The expected output is a verbatim reprint of the lines from the beginning of the data that follows through the line that contains "non-crystalline In–Ga–Zn oxide with [In]:[Ga]:[Zn] = 4:1:1;".

Material for the task Start Marker

compound; case; method; remark; result
amorphous Ga-Zn oxide (Ga:Zn = 2:1); "O atom (bonded to 1 Ga and 3 Zn; 3.19 Å from the defect) at an O vacancy holding one H (charge -1; as H on metal; the missing O was bonded to 2 Ga and 2 Zn; nearest metals Ga at 1.1 Å, Ga at 1.7 Å, Zn at 2.5 Å, Ga at 3.2 Å and Zn at 3.4 Å)"; LAK on r2SCAN geometries; "such values missed their lab check; a learned potential made the glass; metals trap two of the electrons, and in HSE06 such forms are almost never as stable as charge +1; includes a lasting rearrangement of the glass"; quadrupole coupling C_Q of ¹⁷O 3.61 MHz
amorphous In-Ga-Zn oxide (In:Ga:Zn = 2:1:2); "O atom (neighbours In at 2.11 Å (which has 6 O), In at 2.11 Å (6 O), In at 2.14 Å (5 O); 3.44 Å from the defect) at interstitial H (charge -1; as H on metal; nearest metals In at 1.9 Å, In at 2.0 Å, Zn at 3.1 Å, Zn at 3.2 Å and In at 3.3 Å)"; r2SCAN meta-GGA; "such values missed their lab check; a learned potential made the glass; the structure isn't a minimum in HSE06; usually not the lowest form at this charge"; "quadrupole coupling C_Q of ¹⁷O 4.73 MHz; field-gradient asymmetry η 0.17"
melt-quenched amorphous InGaZnO4 (quench rate 3 K/ps); "O atom (bonded to 1 In and 2 Ga; 3.04 Å from the defect) at an O vacancy holding one H (charge +1; as H on metal; the missing O was bonded to 1 In, 1 Ga and 1 Zn; nearest metals In at 1.7 Å, Ga at 2.1 Å, Zn at 2.2 Å, Zn at 2.8 Å and Ga at 3.0 Å)"; r2SCAN meta-GGA; "such values missed their lab check; a learned potential made the glass"; "quadrupole coupling C_Q of ¹⁷O 4.63 MHz; field-gradient asymmetry η 0.68"
non-crystalline In–Ga–Zn oxide with [In]:[Ga]:[Zn] = 4:1:1; "O atom (bonded to 2 In and 1 Ga; 3.59 Å from the defect) at interstitial H (charge -1; as a hydroxyl; nearest metals Ga at 2.3 Å, In at 2.4 Å, In at 2.6 Å, Zn at 2.7 Å and In at 2.7 Å)"; LAK on r2SCAN geometries; "such values missed their lab check; a learned potential made the glass; metals trap two of the electrons, and in HSE06 such forms are almost never as stable as charge +1"; quadrupole coupling C_Q of ¹⁷O 5.16 MHz
non-crystalline In–Ga–Zn oxide with [In]:[Ga]:[Zn] = 2:1:3; "O atom (bonded to 3 In and 2 Zn; 2.66 Å from the defect) at interstitial H (charge -1; as H on metal; nearest metals In at 1.8 Å, In at 2.5 Å, In at 2.9 Å, In at 3.2 Å and Zn at 3.3 Å)"; r2SCAN meta-GGA; "such values missed their lab check; a learned potential made the glass; usually not the lowest form at this charge"; "quadrupole coupling C_Q of ¹⁷O 1.41 MHz; field-gradient asymmetry η 0.76"
non-crystalline In–Ga–Zn oxide with [In]:[Ga]:[Zn] = 4:2:3; O atom (bonded to 3 In at 2.06 to 2.12 Å), defect-free, quenched sample 4; LAK on r2SCAN geometries; "such values missed their lab check; a learned potential made the glass"; quadrupole coupling C_Q of ¹⁷O 4.80 MHz
amorphous Ga-Zn mixed oxide with a molar Ga-to-Zn ratio of 1:2; "O atom (bonded to 2 Ga and 1 Zn; 3.40 Å from the defect) at an O vacancy (charge 0; the missing O was bonded to 1 Ga and 2 Zn; nearest metals Ga at 1.5 Å, Zn at 1.6 Å, Zn at 2.0 Å, Ga at 3.1 Å and Zn at 3.6 Å)"; HSE06 on r2SCAN geometries; "such values missed their lab check; a learned potential made the glass; the sign means little, as η is near 1"; quadrupole coupling C_Q of ¹⁷O 3.59 MHz
non-crystalline In–Ga–Zn oxide with [In]:[Ga]:[Zn] = 1:3:2; "O atom (bonded to 1 In, 1 Ga and 1 Zn; 2.92 Å from the defect) at interstitial H (charge -1; as H on metal; nearest metals Zn at 1.7 Å, Zn at 1.7 Å, Zn at 2.4 Å, Zn at 3.1 Å and In at 3.1 Å)"; LAK on r2SCAN geometries; "such values missed their lab check; a learned potential made the glass; usually not the lowest form at this charge"; quadrupole coupling C_Q of ¹⁷O 3.73 MHz
amorphous In-Ga-Zn oxide (In:Ga:Zn = 3:1:2); O atom (bonded to 2 In and 1 Zn at 1.92 to 2.15 Å), defect-free, quenched sample 4; HSE06 on r2SCAN geometries; "such values missed their lab check; a learned potential made the glass; the sign means little, as η is near 1"; quadrupole coupling C_Q of ¹⁷O -5.18 MHz
amorphous In-Zn mixed oxide with a molar In-to-Zn ratio of 1:3; "O atom (bonded to 1 In and 3 Zn; 2.92 Å from the defect) at interstitial H (charge -1; as H on metal; nearest metals Zn at 1.7 Å, Zn at 1.7 Å, Zn at 2.9 Å, In at 2.9 Å and Zn at 3.1 Å)"; LAK on r2SCAN geometries; "such values missed their lab check; a learned potential made the glass; usually not the lowest form at this charge"; quadrupole coupling C_Q of ¹⁷O 1.97 MHz
non-crystalline In–Ga–Zn oxide with [In]:[Ga]:[Zn] = 1:2:1; O atom (bonded to 2 Ga and 1 Zn at 1.82 to 2.00 Å), defect-free, quenched sample 4; HSE06 on r2SCAN geometries; "such values missed their lab check; a learned potential made the glass"; quadrupole coupling C_Q of ¹⁷O 5.45 MHz
non-crystalline In–Ga–Zn oxide with [In]:[Ga]:[Zn] = 2:3:1; "O atom (bonded to 1 In, 1 Ga and 1 Zn; 3.63 Å from the defect) at interstitial H (charge +1; as a hydroxyl; nearest metals Ga at 2.6 Å, Zn at 2.6 Å, Ga at 2.6 Å, Ga at 2.9 Å and Ga at 3.3 Å)"; LAK on r2SCAN geometries; "such values missed their lab check; a learned potential made the glass"; quadrupole coupling C_Q of ¹⁷O -4.95 MHz
non-crystalline In–Ga–Zn oxide with [In]:[Ga]:[Zn] = 5:1:3; "O atom (bonded to 4 In; to 3 In without the defect; 3.86 Å from the defect) at an O vacancy holding two H (charge +2; as one H on metal and a hydroxyl; the missing O was bonded to 2 In and 1 Zn; nearest metals In at 2.0 Å, In at 2.1 Å, Zn at 2.3 Å, In at 3.2 Å and Zn at 3.3 Å)"; r2SCAN meta-GGA; "such values missed their lab check; a learned potential made the glass"; "quadrupole coupling C_Q of ¹⁷O 2.04 MHz; field-gradient asymmetry η 0.33"
amorphous In-Ga oxide (In:Ga = 3:1); O atom (bonded to 2 In and 1 Ga at 1.83 to 2.15 Å), defect-free, quenched sample 3; r2SCAN meta-GGA; "such values missed their lab check; a learned potential made the glass"; "quadrupole coupling C_Q of ¹⁷O 4.52 MHz; field-gradient asymmetry η 0.25"
amorphous In-Ga-Zn oxide (In:Ga:Zn = 5:1:6); O atom (bonded to 2 In and 2 Zn at 1.99 to 2.29 Å), defect-free, quenched sample 1; r2SCAN meta-GGA; "such values missed their lab check; a learned potential made the glass"; "quadrupole coupling C_Q of ¹⁷O -2.67 MHz; field-gradient asymmetry η 0.46"
non-crystalline In–Ga–Zn oxide with [In]:[Ga]:[Zn] = 2:1:1; "O atom (bonded to 2 In, 1 Ga and 1 Zn; 3.03 Å from the defect) at interstitial H (charge +1; as a hydroxyl; nearest metals Zn at 2.5 Å, In at 2.6 Å, In at 2.7 Å, In at 2.9 Å and In at 3.2 Å)"; LAK on r2SCAN geometries; "such values missed their lab check; a learned potential made the glass"; quadrupole coupling C_Q of ¹⁷O 3.63 MHz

Material for the task End Marker

__Output of the task__
compound; case; method; remark; result
amorphous Ga-Zn oxide (Ga:Zn = 2:1); "O atom (bonded to 1 Ga and 3 Zn; 3.19 Å from the defect) at an O vacancy holding one H (charge -1; as H on metal; the missing O was bonded to 2 Ga and 2 Zn; nearest metals Ga at 1.1 Å, Ga at 1.7 Å, Zn at 2.5 Å, Ga at 3.2 Å and Zn at 3.4 Å)"; LAK on r2SCAN geometries; "such values missed their lab check; a learned potential made the glass; metals trap two of the electrons, and in HSE06 such forms are almost never as stable as charge +1; includes a lasting rearrangement of the glass"; quadrupole coupling C_Q of ¹⁷O 3.61 MHz
amorphous In-Ga-Zn oxide (In:Ga:Zn = 2:1:2); "O atom (neighbours In at 2.11 Å (which has 6 O), In at 2.11 Å (6 O), In at 2.14 Å (5 O); 3.44 Å from the defect) at interstitial H (charge -1; as H on metal; nearest metals In at 1.9 Å, In at 2.0 Å, Zn at 3.1 Å, Zn at 3.2 Å and In at 3.3 Å)"; r2SCAN meta-GGA; "such values missed their lab check; a learned potential made the glass; the structure isn't a minimum in HSE06; usually not the lowest form at this charge"; "quadrupole coupling C_Q of ¹⁷O 4.73 MHz; field-gradient asymmetry η 0.17"
melt-quenched amorphous InGaZnO4 (quench rate 3 K/ps); "O atom (bonded to 1 In and 2 Ga; 3.04 Å from the defect) at an O vacancy holding one H (charge +1; as H on metal; the missing O was bonded to 1 In, 1 Ga and 1 Zn; nearest metals In at 1.7 Å, Ga at 2.1 Å, Zn at 2.2 Å, Zn at 2.8 Å and Ga at 3.0 Å)"; r2SCAN meta-GGA; "such values missed their lab check; a learned potential made the glass"; "quadrupole coupling C_Q of ¹⁷O 4.63 MHz; field-gradient asymmetry η 0.68"
non-crystalline In–Ga–Zn oxide with [In]:[Ga]:[Zn] = 4:1:1; "O atom (bonded to 2 In and 1 Ga; 3.59 Å from the defect) at interstitial H (charge -1; as a hydroxyl; nearest metals Ga at 2.3 Å, In at 2.4 Å, In at 2.6 Å, Zn at 2.7 Å and In at 2.7 Å)"; LAK on r2SCAN geometries; "such values missed their lab check; a learned potential made the glass; metals trap two of the electrons, and in HSE06 such forms are almost never as stable as charge +1"; quadrupole coupling C_Q of ¹⁷O 5.16 MHz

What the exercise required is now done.